Nothing but the lines below between the line holding "MnN3: 0.33, 45, 378" and the line holding "Rb2PdCl4: -1.6, 14, 163", inclusive, should appear in the answer, each set down exactly.

#### RECORDS SUPPLIED

Estimates, from a fitted model

Columns: ML-estimated heat of formation [eV/atom]; ML-estimated bulk modulus [GPa]; ML-estimated Debye temperature [K]
PbBr2(H2O)2: -1.0, 21, 183
MnN3: 0.33, 45, 378
NiCo2Ge: -0.21, 200, 374
SrZrSe3: -1.8, 61, 241
Ba3Hf2O7: -3.6, 140, 416
Ga3AsS6: -0.69, 29, 264
Rh3Au: 0.09, 230, 355
Pr3Ag2H9N2O15: -1.5, 52, 289
CrO8Sr5: -2.9, 90, 382
Pr2Au5Cl21: -1.0, 14, 127
HoCdSi3Rh: -0.62, 120, 361
TaTeCl3 (P2/c, #13): -1.2, 18, 143
K2MgBr4: -2.0, 18, 183
MoBRu: -0.32, 320, 497
Ba3O4: -2.6, 69, 260
Sr3Ge2O7: -2.8, 90, 405
Al2Zn2O5: -2.7, 180, 589
K2Se5: -0.63, 17, 173
Ce9ZrAl12Si18C: -0.56, 90, 366
CsBiF4: -2.6, 29, 191
N2GeO4: -0.54, 21, 287
Rb2PdCl4: -1.6, 14, 163
Nb5Cu11Pd6: -0.17, 180, 310
MgGe2: -0.12, 54, 302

########

RESPONSE:
MnN3: 0.33, 45, 378
NiCo2Ge: -0.21, 200, 374
SrZrSe3: -1.8, 61, 241
Ba3Hf2O7: -3.6, 140, 416
Ga3AsS6: -0.69, 29, 264
Rh3Au: 0.09, 230, 355
Pr3Ag2H9N2O15: -1.5, 52, 289
CrO8Sr5: -2.9, 90, 382
Pr2Au5Cl21: -1.0, 14, 127
HoCdSi3Rh: -0.62, 120, 361
TaTeCl3 (P2/c, #13): -1.2, 18, 143
K2MgBr4: -2.0, 18, 183
MoBRu: -0.32, 320, 497
Ba3O4: -2.6, 69, 260
Sr3Ge2O7: -2.8, 90, 405
Al2Zn2O5: -2.7, 180, 589
K2Se5: -0.63, 17, 173
Ce9ZrAl12Si18C: -0.56, 90, 366
CsBiF4: -2.6, 29, 191
N2GeO4: -0.54, 21, 287
Rb2PdCl4: -1.6, 14, 163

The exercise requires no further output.